* **HOW TO COMPLETE THIS TASK**:
Copy all lines containing the string "orthorhombic" from the records below.

* **RECORDS FOR THE EXERCISE**:

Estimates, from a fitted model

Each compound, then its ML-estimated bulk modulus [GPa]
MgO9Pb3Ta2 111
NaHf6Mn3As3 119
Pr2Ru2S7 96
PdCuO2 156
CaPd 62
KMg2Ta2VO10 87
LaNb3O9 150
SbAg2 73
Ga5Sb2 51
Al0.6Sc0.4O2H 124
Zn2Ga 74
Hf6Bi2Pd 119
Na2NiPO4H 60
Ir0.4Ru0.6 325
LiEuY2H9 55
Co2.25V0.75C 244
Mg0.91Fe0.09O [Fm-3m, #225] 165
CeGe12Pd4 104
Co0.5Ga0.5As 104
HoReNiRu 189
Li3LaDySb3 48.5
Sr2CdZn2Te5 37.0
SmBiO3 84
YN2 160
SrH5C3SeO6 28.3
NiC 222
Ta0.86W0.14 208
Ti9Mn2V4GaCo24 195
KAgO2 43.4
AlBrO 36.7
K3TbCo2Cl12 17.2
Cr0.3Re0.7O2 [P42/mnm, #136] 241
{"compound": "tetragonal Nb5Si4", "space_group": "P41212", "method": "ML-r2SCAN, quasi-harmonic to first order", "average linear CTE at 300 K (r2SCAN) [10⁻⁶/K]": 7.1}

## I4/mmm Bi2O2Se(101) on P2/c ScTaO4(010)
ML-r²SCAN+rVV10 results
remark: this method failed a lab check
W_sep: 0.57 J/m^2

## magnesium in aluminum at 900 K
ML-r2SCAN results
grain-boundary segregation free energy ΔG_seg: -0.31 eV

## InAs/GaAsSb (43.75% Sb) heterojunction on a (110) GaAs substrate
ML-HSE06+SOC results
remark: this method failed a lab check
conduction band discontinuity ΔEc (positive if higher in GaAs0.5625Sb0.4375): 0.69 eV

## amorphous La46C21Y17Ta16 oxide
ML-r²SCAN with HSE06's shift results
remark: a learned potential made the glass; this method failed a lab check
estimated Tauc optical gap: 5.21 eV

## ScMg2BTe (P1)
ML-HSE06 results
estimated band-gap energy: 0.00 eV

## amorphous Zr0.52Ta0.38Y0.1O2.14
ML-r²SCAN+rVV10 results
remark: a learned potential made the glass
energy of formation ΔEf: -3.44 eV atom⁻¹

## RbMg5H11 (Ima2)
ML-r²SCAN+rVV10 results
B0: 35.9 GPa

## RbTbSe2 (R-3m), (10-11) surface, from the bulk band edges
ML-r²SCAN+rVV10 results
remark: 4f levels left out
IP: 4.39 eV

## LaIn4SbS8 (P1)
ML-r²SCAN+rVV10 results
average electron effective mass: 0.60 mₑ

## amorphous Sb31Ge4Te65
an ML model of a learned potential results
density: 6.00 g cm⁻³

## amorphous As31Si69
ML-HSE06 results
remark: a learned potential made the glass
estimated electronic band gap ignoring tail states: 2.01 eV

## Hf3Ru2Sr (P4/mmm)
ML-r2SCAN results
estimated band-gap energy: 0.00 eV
--
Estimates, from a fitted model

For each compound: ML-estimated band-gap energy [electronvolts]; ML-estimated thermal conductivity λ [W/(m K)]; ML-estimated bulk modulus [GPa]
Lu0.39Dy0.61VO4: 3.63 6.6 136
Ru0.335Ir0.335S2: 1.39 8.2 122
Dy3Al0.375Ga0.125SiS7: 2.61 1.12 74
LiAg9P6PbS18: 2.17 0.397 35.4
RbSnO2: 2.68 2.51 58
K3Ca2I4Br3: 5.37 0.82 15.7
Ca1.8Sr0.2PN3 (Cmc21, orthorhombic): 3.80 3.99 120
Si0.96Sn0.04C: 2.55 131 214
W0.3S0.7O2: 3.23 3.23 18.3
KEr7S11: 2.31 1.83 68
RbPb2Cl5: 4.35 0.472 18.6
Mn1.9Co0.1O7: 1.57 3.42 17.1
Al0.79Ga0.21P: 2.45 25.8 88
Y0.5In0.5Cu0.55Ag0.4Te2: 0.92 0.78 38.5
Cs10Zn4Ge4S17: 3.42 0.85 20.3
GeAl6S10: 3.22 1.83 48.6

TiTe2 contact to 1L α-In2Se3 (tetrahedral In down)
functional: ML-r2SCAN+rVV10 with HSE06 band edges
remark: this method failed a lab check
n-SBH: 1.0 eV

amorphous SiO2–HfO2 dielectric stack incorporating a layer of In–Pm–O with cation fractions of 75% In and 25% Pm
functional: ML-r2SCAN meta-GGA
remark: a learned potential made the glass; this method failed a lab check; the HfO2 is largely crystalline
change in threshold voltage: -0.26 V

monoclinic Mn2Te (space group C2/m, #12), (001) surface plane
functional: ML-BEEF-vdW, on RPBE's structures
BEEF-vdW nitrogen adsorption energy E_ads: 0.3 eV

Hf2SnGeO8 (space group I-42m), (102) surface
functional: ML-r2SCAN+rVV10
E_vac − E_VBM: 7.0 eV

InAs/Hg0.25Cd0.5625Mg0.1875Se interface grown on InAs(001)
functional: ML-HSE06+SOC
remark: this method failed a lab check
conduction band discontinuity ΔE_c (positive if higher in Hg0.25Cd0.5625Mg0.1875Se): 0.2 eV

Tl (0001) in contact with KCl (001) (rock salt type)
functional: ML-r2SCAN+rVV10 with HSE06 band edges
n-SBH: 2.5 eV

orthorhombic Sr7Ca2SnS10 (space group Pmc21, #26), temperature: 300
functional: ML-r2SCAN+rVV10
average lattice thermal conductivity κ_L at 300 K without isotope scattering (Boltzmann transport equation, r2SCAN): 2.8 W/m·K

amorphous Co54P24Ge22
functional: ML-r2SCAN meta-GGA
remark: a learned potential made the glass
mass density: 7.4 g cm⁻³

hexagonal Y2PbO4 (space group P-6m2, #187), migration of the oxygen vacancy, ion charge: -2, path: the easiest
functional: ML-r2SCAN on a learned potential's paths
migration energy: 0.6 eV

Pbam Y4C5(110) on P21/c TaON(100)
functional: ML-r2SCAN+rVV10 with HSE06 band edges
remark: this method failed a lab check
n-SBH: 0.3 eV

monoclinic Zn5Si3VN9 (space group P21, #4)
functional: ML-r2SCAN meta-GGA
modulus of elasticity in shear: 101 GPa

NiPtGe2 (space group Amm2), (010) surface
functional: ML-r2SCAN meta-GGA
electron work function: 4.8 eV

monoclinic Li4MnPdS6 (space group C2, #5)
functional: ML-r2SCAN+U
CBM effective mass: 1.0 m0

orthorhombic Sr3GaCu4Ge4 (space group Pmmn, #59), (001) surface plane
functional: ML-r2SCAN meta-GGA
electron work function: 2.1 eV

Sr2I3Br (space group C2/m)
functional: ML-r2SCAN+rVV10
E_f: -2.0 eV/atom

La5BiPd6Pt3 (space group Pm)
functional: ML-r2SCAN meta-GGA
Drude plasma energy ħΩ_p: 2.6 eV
...
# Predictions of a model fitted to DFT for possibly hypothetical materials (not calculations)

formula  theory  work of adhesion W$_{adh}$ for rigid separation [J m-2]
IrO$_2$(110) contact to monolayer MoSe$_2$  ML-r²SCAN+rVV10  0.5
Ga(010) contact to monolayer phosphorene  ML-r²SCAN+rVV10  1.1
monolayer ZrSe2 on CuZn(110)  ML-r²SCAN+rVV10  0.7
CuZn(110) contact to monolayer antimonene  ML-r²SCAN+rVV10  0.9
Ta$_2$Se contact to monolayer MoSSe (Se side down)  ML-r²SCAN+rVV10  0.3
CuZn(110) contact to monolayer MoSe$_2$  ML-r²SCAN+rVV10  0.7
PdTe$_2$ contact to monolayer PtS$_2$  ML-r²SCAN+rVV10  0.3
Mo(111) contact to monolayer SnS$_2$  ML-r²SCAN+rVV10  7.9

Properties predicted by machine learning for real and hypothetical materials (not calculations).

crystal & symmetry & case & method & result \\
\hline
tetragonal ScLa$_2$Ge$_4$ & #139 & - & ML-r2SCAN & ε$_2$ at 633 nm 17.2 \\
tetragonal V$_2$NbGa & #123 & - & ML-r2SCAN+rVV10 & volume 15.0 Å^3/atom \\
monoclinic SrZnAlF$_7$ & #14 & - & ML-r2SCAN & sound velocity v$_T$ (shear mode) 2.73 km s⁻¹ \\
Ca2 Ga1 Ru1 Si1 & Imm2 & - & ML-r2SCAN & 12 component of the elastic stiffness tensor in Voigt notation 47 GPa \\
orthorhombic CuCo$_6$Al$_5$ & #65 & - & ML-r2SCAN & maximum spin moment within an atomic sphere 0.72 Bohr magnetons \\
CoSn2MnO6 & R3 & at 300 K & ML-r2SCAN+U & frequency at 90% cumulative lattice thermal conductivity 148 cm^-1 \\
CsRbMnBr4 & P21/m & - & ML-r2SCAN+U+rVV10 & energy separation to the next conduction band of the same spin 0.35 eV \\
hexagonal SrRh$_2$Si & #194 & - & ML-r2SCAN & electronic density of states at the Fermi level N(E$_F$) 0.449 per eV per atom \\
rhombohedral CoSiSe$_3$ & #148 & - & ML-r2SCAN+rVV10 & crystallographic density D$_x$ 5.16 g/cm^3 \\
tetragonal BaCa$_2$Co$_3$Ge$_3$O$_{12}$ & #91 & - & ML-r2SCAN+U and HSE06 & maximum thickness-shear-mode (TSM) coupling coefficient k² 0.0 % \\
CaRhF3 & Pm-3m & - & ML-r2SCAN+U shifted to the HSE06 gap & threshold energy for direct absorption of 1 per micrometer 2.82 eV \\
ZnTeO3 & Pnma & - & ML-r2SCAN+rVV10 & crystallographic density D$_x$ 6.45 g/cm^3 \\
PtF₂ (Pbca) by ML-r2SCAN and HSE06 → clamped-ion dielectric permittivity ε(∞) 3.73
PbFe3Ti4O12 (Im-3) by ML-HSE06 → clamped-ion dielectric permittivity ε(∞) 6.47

* **RESULT OF THIS TASK**:
Ca1.8Sr0.2PN3 (Cmc21, orthorhombic): 3.80 3.99 120
orthorhombic Sr7Ca2SnS10 (space group Pmc21, #26), temperature: 300
orthorhombic Sr3GaCu4Ge4 (space group Pmmn, #59), (001) surface plane
orthorhombic CuCo$_6$Al$_5$ & #65 & - & ML-r2SCAN & maximum spin moment within an atomic sphere 0.72 Bohr magnetons \\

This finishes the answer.